• [Problem to work on] What lines of the data below hold the string "largest"? Copy each one.

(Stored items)
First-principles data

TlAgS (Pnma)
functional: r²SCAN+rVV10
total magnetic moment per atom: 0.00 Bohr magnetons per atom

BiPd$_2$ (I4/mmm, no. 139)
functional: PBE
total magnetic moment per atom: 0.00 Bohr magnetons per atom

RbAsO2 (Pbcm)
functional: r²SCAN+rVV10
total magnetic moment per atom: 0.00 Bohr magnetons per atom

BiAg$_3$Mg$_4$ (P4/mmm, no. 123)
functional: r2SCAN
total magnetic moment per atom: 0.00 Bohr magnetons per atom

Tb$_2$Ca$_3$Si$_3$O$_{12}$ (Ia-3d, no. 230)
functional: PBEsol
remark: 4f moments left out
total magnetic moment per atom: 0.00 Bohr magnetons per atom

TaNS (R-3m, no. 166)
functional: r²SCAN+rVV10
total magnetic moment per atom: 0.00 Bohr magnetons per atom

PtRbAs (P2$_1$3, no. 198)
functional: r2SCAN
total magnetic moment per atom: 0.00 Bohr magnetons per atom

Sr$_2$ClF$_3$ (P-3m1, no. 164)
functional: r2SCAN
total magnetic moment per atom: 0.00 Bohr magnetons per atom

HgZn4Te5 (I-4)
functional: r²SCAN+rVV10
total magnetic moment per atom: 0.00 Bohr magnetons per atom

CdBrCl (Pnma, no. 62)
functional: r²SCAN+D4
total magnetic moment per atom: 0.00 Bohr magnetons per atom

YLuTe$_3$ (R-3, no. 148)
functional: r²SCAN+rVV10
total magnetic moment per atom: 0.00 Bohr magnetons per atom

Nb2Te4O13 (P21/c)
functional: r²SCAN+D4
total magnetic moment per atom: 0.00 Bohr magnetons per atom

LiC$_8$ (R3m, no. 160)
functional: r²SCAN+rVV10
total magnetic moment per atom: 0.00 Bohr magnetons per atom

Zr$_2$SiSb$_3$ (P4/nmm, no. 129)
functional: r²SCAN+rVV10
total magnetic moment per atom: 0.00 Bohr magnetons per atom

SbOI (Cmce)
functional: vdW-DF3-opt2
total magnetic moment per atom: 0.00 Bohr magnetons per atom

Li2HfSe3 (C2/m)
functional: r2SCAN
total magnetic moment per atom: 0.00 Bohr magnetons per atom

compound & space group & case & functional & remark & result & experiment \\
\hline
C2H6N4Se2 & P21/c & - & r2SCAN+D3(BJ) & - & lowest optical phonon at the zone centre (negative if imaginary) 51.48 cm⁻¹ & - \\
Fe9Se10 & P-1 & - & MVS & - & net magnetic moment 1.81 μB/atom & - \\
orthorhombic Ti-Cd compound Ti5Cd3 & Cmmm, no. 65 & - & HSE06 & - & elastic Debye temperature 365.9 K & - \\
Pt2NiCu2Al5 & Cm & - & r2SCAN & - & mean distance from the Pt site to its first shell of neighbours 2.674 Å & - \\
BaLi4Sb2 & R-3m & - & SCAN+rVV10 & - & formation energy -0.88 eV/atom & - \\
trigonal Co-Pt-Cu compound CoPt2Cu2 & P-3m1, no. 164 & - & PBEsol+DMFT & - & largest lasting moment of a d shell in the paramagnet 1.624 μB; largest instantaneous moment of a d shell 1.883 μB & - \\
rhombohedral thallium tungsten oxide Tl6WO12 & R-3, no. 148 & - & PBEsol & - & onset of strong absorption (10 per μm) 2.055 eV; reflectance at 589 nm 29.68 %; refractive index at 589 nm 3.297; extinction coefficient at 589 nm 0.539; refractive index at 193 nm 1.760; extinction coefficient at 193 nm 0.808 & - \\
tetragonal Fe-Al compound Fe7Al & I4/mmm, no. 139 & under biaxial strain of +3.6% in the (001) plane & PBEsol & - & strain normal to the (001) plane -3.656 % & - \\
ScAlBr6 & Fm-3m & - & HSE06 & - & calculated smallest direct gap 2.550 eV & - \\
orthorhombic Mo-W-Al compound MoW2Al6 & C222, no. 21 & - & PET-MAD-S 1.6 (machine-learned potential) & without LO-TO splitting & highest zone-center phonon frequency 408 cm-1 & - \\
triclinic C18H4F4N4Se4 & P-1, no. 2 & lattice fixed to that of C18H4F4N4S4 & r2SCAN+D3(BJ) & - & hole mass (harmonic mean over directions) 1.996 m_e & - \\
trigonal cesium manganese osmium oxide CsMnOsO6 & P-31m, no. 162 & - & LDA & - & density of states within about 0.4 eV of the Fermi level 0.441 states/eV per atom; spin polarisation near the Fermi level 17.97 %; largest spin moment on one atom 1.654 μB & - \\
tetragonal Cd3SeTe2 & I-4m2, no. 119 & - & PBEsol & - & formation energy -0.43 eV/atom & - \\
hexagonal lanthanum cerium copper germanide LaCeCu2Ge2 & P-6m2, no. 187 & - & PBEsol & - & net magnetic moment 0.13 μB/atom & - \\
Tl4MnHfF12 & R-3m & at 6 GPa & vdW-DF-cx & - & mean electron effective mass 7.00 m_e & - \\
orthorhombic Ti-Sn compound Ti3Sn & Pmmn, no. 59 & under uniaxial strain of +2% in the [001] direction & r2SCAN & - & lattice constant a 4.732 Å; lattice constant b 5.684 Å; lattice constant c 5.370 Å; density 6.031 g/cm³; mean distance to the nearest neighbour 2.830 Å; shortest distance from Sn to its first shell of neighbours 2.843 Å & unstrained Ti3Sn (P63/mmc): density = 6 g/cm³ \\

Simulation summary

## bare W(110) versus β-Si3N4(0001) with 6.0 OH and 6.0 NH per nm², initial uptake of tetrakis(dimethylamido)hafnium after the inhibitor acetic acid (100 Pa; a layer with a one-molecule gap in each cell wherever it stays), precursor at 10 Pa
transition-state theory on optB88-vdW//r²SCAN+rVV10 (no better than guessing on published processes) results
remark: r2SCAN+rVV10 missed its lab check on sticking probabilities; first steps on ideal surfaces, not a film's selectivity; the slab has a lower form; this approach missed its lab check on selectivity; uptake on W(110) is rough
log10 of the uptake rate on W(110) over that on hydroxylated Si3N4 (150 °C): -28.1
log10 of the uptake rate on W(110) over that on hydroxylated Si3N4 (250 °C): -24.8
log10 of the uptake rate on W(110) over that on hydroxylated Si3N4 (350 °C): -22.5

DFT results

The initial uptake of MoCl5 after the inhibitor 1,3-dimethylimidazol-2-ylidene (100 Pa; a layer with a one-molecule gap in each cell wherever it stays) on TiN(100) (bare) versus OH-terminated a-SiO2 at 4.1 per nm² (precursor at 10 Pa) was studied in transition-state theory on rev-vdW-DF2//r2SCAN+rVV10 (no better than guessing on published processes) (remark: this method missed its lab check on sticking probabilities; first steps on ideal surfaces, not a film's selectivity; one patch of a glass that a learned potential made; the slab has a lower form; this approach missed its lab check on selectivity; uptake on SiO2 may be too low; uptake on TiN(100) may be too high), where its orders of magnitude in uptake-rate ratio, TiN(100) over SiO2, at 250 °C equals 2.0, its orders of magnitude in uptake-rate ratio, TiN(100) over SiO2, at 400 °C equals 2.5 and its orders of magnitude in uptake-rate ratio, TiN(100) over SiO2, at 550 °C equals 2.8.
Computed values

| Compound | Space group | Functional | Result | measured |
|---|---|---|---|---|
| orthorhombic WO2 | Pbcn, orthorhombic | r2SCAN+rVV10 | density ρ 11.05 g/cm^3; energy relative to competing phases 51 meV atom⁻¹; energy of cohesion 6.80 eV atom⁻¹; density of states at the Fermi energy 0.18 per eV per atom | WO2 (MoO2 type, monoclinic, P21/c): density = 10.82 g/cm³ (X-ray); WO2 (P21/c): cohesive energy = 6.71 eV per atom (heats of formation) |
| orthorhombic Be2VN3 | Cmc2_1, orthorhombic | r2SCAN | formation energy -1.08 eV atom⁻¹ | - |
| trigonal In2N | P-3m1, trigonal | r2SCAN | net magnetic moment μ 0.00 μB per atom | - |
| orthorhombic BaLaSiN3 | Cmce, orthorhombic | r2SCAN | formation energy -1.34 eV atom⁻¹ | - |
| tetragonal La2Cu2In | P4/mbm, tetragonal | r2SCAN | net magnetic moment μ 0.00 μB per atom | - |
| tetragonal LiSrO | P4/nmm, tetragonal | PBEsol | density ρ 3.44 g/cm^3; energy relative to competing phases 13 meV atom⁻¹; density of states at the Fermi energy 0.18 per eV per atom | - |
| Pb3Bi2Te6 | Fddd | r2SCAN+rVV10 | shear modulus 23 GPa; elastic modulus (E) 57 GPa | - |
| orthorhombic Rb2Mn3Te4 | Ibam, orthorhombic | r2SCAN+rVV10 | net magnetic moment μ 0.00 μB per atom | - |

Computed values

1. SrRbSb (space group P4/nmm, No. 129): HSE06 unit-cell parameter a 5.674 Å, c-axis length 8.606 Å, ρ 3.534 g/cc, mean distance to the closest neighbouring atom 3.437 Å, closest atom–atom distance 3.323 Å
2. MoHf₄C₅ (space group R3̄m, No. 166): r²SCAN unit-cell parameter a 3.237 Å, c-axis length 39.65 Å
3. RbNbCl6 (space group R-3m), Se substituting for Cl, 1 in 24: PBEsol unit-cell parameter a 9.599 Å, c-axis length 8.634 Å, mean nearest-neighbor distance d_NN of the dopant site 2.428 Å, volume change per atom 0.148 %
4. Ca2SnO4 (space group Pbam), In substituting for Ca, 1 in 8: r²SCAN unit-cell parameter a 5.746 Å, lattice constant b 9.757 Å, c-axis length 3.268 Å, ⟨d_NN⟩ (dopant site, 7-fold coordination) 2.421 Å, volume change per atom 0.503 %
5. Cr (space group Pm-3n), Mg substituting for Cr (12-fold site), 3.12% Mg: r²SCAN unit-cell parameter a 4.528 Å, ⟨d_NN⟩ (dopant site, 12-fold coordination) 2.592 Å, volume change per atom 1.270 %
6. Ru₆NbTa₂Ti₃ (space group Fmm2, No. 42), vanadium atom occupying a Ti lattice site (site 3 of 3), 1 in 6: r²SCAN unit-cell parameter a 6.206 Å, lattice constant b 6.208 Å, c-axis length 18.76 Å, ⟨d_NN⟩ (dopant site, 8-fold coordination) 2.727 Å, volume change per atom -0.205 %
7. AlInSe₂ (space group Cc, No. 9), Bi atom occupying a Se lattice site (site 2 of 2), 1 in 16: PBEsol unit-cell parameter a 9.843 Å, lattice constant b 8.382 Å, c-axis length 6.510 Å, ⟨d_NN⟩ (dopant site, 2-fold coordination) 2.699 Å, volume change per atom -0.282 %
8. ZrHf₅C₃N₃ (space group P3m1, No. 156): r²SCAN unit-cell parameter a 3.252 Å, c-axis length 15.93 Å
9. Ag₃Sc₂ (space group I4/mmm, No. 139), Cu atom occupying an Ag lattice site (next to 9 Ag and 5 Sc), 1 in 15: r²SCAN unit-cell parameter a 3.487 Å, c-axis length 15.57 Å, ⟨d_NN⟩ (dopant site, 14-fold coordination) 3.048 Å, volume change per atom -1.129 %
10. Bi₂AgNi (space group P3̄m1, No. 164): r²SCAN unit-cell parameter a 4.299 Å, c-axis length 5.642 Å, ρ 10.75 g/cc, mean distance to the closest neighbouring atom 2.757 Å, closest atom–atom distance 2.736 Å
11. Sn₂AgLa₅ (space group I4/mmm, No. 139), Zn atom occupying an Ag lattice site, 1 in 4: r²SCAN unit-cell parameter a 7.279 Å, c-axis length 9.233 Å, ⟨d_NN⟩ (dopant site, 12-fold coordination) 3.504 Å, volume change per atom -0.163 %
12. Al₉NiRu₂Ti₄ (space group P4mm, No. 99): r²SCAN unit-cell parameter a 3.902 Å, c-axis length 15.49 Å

• [Task answer]
trigonal Co-Pt-Cu compound CoPt2Cu2 & P-3m1, no. 164 & - & PBEsol+DMFT & - & largest lasting moment of a d shell in the paramagnet 1.624 μB; largest instantaneous moment of a d shell 1.883 μB & - \\
trigonal cesium manganese osmium oxide CsMnOsO6 & P-31m, no. 162 & - & LDA & - & density of states within about 0.4 eV of the Fermi level 0.441 states/eV per atom; spin polarisation near the Fermi level 17.97 %; largest spin moment on one atom 1.654 μB & - \\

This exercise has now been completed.